TASK ITEM:
Repeat precisely the span of lines below that opens with the line containing "Relaxed point defects in BiCuP2Se6 (P-31c)" and closes with the line containing "P 3.269 1.966 4.469", both included.

DATASET ENTRIES:

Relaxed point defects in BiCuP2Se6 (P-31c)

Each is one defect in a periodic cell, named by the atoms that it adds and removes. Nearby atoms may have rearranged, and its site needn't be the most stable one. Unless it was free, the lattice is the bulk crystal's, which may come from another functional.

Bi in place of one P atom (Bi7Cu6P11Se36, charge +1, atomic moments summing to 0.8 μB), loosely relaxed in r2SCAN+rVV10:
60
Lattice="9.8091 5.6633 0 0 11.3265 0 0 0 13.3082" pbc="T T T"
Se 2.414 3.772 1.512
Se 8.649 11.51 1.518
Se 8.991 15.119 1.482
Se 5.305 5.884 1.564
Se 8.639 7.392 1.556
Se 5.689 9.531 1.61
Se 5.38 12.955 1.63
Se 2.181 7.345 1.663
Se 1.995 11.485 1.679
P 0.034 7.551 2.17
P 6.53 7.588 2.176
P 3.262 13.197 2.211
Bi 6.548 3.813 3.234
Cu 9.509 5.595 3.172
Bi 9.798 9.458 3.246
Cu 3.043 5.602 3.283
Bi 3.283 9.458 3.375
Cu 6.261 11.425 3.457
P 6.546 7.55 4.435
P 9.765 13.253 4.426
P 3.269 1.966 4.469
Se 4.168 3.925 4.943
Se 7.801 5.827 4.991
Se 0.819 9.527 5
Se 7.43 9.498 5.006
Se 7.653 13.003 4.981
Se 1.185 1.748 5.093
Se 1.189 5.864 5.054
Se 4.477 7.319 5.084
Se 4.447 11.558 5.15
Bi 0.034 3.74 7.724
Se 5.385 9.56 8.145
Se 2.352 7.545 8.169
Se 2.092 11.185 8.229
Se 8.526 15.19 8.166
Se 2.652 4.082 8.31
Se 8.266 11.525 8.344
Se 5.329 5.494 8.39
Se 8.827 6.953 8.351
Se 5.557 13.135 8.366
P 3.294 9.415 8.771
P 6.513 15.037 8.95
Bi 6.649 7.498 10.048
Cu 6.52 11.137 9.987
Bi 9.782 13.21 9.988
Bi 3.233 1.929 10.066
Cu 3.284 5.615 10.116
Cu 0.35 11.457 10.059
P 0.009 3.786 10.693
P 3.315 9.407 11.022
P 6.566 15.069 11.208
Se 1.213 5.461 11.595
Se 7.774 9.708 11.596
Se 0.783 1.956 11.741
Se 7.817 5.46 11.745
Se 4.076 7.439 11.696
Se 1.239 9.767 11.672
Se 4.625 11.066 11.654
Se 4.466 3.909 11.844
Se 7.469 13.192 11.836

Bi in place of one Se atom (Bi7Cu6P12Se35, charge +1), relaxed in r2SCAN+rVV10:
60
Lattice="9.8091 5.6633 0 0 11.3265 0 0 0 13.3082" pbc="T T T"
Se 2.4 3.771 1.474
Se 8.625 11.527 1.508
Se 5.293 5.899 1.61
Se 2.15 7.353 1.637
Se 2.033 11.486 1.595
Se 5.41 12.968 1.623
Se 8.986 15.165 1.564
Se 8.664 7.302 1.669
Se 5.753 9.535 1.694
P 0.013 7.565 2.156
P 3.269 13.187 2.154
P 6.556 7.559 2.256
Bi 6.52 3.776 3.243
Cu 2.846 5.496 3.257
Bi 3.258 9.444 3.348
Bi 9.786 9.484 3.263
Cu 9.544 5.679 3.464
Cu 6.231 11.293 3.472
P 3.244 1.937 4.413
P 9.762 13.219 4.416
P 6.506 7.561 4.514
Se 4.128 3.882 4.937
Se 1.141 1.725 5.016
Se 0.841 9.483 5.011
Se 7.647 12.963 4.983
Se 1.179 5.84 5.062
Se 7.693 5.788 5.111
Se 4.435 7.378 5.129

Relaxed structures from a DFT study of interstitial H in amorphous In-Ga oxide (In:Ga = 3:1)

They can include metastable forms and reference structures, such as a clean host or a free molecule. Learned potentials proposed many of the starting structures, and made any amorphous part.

==

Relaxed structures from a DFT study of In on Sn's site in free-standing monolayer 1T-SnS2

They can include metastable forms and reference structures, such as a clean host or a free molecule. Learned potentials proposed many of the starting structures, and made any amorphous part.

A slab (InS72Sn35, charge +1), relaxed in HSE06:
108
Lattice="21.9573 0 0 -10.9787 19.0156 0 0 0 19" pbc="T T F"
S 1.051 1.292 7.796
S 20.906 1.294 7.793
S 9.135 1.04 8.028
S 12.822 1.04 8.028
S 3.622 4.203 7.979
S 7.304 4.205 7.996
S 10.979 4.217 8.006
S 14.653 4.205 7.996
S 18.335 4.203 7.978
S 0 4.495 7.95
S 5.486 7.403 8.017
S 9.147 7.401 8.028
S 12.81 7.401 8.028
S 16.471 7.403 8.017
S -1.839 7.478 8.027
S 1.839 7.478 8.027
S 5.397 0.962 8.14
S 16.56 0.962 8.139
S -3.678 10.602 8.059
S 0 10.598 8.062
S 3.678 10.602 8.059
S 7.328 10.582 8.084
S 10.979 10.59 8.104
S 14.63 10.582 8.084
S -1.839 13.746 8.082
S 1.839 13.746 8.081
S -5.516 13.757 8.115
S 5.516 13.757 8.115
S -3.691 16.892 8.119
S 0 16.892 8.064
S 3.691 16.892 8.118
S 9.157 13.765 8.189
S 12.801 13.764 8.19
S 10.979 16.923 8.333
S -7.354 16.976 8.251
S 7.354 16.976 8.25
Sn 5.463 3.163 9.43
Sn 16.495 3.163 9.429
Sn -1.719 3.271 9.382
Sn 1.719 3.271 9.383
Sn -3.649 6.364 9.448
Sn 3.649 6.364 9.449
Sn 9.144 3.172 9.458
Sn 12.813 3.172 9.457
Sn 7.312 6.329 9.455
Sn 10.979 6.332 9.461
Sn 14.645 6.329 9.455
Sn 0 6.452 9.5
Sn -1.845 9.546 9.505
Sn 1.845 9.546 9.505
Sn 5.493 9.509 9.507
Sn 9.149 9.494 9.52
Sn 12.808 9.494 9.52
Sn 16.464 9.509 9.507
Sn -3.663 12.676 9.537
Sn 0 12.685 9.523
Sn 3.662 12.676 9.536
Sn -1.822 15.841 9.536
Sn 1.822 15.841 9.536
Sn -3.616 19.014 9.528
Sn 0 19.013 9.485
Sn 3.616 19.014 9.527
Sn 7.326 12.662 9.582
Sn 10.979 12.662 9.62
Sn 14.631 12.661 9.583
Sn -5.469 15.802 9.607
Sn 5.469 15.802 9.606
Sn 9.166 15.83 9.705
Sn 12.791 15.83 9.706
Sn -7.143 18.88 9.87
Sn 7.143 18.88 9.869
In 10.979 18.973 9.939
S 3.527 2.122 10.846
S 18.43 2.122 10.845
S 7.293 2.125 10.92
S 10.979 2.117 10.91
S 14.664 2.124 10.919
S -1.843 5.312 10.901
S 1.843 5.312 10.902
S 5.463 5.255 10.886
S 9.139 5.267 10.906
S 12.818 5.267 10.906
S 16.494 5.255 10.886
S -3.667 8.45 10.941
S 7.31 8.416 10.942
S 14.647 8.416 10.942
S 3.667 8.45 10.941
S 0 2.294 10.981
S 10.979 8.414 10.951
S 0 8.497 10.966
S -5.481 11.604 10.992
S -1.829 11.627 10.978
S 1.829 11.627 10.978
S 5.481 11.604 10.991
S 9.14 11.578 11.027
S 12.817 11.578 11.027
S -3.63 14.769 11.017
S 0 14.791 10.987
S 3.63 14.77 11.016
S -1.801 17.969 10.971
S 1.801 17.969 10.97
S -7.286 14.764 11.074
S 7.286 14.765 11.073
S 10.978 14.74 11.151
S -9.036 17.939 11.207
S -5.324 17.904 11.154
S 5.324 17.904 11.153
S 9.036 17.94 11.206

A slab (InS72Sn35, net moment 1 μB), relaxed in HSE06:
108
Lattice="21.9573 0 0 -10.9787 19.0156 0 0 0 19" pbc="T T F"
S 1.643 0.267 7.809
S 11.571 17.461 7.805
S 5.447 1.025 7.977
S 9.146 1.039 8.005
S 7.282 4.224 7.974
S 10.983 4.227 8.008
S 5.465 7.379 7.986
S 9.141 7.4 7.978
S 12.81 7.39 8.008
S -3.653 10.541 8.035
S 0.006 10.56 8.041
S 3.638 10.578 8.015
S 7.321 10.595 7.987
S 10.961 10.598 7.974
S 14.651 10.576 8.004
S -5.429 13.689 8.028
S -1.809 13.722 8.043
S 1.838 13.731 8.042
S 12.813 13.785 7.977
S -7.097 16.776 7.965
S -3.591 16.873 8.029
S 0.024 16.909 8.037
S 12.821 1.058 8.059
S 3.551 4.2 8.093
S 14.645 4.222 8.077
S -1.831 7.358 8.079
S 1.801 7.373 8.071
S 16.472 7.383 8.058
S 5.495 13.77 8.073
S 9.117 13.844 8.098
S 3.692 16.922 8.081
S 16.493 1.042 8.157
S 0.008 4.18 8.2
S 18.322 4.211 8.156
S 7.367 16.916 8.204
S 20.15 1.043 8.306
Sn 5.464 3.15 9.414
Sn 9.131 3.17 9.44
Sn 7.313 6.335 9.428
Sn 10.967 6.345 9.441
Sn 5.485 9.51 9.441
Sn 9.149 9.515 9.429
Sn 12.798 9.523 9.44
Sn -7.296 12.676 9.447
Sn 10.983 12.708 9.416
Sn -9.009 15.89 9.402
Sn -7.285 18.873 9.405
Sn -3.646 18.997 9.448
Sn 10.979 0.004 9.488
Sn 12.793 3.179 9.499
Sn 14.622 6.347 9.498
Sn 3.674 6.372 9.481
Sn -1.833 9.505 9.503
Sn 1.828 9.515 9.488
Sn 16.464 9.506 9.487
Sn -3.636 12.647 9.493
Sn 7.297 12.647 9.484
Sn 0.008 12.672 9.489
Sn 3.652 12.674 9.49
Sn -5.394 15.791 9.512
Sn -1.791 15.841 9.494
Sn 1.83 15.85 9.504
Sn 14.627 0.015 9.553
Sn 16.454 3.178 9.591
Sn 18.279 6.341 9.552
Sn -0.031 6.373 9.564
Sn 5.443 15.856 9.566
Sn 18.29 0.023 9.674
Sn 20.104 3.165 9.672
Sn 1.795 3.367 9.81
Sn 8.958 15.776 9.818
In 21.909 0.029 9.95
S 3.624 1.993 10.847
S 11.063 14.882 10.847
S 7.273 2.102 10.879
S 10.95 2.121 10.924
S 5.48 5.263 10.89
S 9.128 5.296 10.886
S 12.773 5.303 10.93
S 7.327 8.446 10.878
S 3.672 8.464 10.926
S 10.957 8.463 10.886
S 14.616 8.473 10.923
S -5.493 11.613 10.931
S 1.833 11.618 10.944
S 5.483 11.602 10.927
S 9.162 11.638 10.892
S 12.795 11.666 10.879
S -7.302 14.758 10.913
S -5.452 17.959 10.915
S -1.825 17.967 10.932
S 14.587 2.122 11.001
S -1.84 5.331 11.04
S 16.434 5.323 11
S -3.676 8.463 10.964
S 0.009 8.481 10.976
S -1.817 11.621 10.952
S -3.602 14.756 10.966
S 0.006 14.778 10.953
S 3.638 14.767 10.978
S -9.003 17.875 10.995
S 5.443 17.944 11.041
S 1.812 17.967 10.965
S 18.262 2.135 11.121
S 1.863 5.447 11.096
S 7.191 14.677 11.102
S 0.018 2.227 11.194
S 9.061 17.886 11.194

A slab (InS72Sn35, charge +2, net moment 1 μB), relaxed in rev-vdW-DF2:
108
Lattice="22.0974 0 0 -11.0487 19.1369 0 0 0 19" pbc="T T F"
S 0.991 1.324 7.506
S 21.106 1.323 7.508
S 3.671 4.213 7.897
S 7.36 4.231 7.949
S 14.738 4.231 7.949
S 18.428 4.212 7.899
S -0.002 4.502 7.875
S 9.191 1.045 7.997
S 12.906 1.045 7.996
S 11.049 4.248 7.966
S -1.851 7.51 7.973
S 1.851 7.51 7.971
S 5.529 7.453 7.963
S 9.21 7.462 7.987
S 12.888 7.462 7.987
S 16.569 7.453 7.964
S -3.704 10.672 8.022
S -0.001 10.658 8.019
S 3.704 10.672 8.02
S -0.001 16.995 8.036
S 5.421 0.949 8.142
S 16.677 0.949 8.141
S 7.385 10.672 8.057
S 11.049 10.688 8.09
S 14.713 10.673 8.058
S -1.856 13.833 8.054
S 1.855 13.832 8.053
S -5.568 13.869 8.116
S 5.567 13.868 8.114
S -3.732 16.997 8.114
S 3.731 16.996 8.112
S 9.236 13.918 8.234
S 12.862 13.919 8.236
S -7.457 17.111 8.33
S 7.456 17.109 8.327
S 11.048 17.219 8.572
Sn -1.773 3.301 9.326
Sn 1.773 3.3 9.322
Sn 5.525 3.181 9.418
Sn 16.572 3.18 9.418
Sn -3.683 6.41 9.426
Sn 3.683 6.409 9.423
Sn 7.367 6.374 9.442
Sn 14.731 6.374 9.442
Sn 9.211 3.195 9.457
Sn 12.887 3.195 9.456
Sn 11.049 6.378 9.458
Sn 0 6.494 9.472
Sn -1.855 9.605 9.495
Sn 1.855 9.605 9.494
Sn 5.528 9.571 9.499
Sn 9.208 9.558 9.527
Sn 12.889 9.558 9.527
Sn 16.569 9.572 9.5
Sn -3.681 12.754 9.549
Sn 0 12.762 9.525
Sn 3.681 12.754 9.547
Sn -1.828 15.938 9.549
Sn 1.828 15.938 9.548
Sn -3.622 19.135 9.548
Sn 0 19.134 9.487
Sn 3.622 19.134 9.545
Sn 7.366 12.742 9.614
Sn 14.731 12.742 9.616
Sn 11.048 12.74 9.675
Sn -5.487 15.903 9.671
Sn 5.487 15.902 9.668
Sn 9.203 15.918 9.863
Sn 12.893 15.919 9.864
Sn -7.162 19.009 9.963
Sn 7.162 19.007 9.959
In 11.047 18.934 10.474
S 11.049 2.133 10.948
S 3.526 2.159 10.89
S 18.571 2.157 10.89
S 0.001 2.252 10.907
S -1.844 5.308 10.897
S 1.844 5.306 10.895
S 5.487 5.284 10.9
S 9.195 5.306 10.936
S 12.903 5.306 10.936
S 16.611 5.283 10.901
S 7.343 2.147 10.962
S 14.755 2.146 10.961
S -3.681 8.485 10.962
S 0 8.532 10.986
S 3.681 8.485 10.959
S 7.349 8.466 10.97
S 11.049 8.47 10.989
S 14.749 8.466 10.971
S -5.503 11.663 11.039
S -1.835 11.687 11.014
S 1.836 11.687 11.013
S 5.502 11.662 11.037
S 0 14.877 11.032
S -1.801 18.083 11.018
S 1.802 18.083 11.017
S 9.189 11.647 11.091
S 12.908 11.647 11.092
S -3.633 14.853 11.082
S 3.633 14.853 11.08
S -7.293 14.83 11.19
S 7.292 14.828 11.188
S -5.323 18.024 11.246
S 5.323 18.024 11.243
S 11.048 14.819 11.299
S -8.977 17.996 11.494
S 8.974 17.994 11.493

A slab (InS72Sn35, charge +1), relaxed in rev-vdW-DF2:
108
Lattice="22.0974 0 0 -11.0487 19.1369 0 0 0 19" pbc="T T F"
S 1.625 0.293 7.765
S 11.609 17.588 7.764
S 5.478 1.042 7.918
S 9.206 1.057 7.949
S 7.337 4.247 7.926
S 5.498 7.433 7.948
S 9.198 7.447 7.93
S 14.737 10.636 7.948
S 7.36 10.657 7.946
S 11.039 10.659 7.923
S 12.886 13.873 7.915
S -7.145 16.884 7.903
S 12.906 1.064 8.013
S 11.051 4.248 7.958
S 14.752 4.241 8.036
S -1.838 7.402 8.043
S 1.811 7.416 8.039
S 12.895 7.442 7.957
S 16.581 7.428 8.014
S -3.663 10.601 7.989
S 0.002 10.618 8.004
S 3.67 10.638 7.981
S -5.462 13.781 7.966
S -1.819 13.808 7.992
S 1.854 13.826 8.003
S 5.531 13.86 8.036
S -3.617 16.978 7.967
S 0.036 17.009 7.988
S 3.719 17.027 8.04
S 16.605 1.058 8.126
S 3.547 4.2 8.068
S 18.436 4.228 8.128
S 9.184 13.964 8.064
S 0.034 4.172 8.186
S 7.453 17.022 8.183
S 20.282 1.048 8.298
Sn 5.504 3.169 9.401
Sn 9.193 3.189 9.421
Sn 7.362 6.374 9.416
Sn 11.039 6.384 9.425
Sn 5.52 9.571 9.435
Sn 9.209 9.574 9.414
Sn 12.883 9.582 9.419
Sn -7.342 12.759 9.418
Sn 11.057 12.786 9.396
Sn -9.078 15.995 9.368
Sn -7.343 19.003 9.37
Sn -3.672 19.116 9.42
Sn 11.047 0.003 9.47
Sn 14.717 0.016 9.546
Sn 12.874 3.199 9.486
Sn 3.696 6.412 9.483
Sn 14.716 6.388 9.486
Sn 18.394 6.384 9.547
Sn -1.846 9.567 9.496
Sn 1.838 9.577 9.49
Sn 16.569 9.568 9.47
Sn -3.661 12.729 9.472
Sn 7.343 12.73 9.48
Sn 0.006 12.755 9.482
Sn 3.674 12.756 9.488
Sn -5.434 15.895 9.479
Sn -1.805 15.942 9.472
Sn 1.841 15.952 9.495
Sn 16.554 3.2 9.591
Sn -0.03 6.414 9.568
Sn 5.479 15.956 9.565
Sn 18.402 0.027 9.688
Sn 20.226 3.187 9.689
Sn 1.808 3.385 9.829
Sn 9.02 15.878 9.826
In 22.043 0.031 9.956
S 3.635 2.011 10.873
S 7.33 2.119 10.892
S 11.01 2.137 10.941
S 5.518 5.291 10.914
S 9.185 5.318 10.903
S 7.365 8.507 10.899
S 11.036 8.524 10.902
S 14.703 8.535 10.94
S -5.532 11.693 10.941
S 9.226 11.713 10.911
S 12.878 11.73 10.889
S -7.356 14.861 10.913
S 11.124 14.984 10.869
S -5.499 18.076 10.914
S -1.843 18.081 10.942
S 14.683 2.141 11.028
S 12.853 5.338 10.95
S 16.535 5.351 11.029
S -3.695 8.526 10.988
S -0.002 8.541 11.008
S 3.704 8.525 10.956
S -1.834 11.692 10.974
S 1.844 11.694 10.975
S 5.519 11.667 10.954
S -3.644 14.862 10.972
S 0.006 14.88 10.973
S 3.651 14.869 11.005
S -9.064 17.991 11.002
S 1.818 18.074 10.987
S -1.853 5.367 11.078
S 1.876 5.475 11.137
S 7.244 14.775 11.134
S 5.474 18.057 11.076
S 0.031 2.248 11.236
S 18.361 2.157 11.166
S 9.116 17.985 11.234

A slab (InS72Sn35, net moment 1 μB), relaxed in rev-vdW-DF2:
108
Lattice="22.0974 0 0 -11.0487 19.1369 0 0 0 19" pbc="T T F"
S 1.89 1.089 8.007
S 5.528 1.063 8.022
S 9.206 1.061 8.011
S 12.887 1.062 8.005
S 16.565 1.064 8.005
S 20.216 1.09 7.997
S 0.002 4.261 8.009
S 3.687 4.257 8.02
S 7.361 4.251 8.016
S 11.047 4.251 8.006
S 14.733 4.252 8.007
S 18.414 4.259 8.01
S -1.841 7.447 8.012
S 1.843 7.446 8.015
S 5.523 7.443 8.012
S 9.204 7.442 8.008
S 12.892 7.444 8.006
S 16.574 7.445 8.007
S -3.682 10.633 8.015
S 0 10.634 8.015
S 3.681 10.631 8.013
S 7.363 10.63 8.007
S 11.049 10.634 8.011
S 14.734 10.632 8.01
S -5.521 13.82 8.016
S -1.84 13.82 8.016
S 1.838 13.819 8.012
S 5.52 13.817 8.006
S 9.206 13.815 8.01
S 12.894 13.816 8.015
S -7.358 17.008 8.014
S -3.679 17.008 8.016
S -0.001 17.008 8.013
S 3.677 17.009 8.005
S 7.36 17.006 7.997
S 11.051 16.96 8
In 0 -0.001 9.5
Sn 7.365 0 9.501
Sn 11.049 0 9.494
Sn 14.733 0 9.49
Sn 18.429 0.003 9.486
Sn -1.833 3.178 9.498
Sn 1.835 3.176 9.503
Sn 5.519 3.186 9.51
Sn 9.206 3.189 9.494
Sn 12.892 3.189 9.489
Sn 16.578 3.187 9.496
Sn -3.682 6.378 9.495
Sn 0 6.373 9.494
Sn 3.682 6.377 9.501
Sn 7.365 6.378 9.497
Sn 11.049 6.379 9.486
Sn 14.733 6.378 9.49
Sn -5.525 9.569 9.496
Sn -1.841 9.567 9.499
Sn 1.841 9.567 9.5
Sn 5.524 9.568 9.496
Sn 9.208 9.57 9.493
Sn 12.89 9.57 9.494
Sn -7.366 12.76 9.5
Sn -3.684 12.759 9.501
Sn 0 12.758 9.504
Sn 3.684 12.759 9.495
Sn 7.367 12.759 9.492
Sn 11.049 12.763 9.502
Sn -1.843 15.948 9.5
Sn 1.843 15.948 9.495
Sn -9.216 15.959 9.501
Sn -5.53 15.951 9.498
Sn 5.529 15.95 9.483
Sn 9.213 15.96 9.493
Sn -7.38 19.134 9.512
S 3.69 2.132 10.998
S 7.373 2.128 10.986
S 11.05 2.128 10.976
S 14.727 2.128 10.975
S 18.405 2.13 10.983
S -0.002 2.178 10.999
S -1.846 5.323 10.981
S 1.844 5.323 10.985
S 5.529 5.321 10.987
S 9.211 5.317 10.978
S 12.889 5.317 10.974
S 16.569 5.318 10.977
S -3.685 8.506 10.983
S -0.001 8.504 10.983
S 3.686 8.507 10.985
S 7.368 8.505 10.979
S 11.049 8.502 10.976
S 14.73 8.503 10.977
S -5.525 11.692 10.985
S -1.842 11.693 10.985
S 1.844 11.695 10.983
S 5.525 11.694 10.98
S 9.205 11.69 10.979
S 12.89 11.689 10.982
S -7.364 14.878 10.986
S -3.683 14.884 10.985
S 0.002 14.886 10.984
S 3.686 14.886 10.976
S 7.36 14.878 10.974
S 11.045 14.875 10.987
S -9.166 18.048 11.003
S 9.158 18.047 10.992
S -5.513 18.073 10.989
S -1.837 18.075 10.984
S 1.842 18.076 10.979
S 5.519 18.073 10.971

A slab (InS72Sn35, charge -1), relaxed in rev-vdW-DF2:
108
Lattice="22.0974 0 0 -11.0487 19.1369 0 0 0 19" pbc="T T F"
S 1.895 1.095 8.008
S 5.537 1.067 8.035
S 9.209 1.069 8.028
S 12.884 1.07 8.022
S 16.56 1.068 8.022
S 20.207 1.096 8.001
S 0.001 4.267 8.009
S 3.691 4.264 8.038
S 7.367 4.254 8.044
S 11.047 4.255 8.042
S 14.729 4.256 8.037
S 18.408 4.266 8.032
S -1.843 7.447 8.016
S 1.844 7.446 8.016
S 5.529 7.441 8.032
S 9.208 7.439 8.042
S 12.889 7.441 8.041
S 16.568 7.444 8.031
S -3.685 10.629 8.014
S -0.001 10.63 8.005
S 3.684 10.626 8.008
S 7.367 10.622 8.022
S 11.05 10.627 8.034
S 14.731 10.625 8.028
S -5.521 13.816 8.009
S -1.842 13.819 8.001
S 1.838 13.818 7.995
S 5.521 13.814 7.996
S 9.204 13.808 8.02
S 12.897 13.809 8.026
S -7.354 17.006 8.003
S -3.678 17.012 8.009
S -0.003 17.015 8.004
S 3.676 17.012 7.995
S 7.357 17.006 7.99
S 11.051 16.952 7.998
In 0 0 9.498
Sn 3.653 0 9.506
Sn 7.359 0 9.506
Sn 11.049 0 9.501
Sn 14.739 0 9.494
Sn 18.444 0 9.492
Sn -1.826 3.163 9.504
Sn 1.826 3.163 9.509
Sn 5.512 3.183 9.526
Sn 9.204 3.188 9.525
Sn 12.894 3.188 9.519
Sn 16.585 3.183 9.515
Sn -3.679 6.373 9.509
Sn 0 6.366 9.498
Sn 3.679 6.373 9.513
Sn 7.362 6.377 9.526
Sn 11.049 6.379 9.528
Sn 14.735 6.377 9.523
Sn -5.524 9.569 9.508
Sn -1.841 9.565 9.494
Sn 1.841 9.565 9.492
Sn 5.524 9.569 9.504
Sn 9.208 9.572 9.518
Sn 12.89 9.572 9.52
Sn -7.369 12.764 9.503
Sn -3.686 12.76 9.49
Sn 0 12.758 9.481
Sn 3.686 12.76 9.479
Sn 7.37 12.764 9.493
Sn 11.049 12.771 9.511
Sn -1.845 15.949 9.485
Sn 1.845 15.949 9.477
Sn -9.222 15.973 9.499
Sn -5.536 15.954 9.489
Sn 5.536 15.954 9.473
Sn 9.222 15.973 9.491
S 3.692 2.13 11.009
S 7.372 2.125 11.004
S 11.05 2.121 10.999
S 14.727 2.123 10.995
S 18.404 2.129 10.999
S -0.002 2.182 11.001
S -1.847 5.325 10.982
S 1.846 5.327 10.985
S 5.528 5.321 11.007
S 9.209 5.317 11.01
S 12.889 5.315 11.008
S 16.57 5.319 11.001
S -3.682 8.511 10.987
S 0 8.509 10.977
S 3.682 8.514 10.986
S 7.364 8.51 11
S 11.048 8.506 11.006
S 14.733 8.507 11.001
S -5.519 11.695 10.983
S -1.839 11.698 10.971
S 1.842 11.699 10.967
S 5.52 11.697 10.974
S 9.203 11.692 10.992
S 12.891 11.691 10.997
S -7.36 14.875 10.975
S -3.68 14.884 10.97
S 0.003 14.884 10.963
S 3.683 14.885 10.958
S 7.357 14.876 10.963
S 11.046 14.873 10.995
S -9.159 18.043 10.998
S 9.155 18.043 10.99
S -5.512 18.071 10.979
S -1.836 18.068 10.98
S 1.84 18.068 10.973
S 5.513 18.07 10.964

THE ANSWER:
Relaxed point defects in BiCuP2Se6 (P-31c)

Each is one defect in a periodic cell, named by the atoms that it adds and removes. Nearby atoms may have rearranged, and its site needn't be the most stable one. Unless it was free, the lattice is the bulk crystal's, which may come from another functional.

Bi in place of one P atom (Bi7Cu6P11Se36, charge +1, atomic moments summing to 0.8 μB), loosely relaxed in r2SCAN+rVV10:
60
Lattice="9.8091 5.6633 0 0 11.3265 0 0 0 13.3082" pbc="T T T"
Se 2.414 3.772 1.512
Se 8.649 11.51 1.518
Se 8.991 15.119 1.482
Se 5.305 5.884 1.564
Se 8.639 7.392 1.556
Se 5.689 9.531 1.61
Se 5.38 12.955 1.63
Se 2.181 7.345 1.663
Se 1.995 11.485 1.679
P 0.034 7.551 2.17
P 6.53 7.588 2.176
P 3.262 13.197 2.211
Bi 6.548 3.813 3.234
Cu 9.509 5.595 3.172
Bi 9.798 9.458 3.246
Cu 3.043 5.602 3.283
Bi 3.283 9.458 3.375
Cu 6.261 11.425 3.457
P 6.546 7.55 4.435
P 9.765 13.253 4.426
P 3.269 1.966 4.469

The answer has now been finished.